● Task instructions
Using the material below, print the line that contains "With ML-r²SCAN, we obtain for V4CN", the line that contains "With ML-r²SCAN, we obtain for LaYCu3", and every line in between, exactly and nothing else.
+++ Raw data
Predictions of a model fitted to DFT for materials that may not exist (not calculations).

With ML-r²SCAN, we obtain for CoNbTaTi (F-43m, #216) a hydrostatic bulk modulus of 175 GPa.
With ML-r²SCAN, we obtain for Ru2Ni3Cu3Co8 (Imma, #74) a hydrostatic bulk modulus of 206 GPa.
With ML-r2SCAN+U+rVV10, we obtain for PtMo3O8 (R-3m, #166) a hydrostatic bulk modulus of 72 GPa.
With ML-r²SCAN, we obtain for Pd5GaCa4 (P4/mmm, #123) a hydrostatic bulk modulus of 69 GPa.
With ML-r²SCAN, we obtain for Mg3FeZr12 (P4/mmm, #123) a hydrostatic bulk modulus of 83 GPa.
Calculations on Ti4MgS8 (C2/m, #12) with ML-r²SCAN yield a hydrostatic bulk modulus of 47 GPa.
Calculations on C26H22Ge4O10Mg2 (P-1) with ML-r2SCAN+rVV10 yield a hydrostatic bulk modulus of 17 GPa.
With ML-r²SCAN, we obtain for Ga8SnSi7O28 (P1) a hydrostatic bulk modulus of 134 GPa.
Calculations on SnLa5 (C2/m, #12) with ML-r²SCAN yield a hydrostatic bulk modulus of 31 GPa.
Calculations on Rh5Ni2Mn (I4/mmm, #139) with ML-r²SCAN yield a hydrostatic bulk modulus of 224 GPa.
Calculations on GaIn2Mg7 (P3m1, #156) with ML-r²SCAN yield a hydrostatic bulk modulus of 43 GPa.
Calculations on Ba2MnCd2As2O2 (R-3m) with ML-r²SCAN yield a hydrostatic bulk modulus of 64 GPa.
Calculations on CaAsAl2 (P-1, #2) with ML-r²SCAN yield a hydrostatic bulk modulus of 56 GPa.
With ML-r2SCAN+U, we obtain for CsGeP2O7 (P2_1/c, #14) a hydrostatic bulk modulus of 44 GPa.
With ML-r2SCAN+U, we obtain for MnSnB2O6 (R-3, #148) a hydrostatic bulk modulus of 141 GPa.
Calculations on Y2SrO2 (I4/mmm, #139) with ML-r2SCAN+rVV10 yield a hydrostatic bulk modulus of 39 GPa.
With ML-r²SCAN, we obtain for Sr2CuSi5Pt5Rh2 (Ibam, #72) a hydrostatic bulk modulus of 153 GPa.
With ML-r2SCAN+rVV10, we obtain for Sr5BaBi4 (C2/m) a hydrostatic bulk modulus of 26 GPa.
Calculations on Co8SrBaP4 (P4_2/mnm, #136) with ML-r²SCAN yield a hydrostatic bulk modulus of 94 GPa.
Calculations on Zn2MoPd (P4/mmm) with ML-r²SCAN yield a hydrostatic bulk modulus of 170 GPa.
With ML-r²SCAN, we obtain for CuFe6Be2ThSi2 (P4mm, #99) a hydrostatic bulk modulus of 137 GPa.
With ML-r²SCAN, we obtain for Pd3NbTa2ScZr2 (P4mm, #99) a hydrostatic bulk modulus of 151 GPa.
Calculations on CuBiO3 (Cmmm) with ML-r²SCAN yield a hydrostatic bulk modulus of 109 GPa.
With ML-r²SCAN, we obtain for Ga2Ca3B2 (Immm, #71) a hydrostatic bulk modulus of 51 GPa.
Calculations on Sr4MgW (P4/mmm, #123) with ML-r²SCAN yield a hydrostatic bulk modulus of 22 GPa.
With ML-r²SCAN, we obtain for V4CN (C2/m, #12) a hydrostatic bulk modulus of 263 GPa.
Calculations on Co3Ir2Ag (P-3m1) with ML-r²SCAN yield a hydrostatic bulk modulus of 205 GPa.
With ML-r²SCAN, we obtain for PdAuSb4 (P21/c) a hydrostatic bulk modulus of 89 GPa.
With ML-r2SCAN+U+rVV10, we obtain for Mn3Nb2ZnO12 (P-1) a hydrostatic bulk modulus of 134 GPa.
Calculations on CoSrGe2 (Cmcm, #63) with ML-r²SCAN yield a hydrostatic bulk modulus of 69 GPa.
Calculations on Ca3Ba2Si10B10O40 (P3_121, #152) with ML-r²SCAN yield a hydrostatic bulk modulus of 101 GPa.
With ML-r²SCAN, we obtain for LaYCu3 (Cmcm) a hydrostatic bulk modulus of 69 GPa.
++++++
+++ Raw data
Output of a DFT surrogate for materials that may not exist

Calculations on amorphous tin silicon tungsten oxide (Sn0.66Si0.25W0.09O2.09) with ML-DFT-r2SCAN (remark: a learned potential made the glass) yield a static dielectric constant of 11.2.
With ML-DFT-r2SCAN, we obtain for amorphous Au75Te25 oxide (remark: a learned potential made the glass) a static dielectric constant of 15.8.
++++++
● Problem solution
With ML-r²SCAN, we obtain for V4CN (C2/m, #12) a hydrostatic bulk modulus of 263 GPa.
Calculations on Co3Ir2Ag (P-3m1) with ML-r²SCAN yield a hydrostatic bulk modulus of 205 GPa.
With ML-r²SCAN, we obtain for PdAuSb4 (P21/c) a hydrostatic bulk modulus of 89 GPa.
With ML-r2SCAN+U+rVV10, we obtain for Mn3Nb2ZnO12 (P-1) a hydrostatic bulk modulus of 134 GPa.
Calculations on CoSrGe2 (Cmcm, #63) with ML-r²SCAN yield a hydrostatic bulk modulus of 69 GPa.
Calculations on Ca3Ba2Si10B10O40 (P3_121, #152) with ML-r²SCAN yield a hydrostatic bulk modulus of 101 GPa.
With ML-r²SCAN, we obtain for LaYCu3 (Cmcm) a hydrostatic bulk modulus of 69 GPa.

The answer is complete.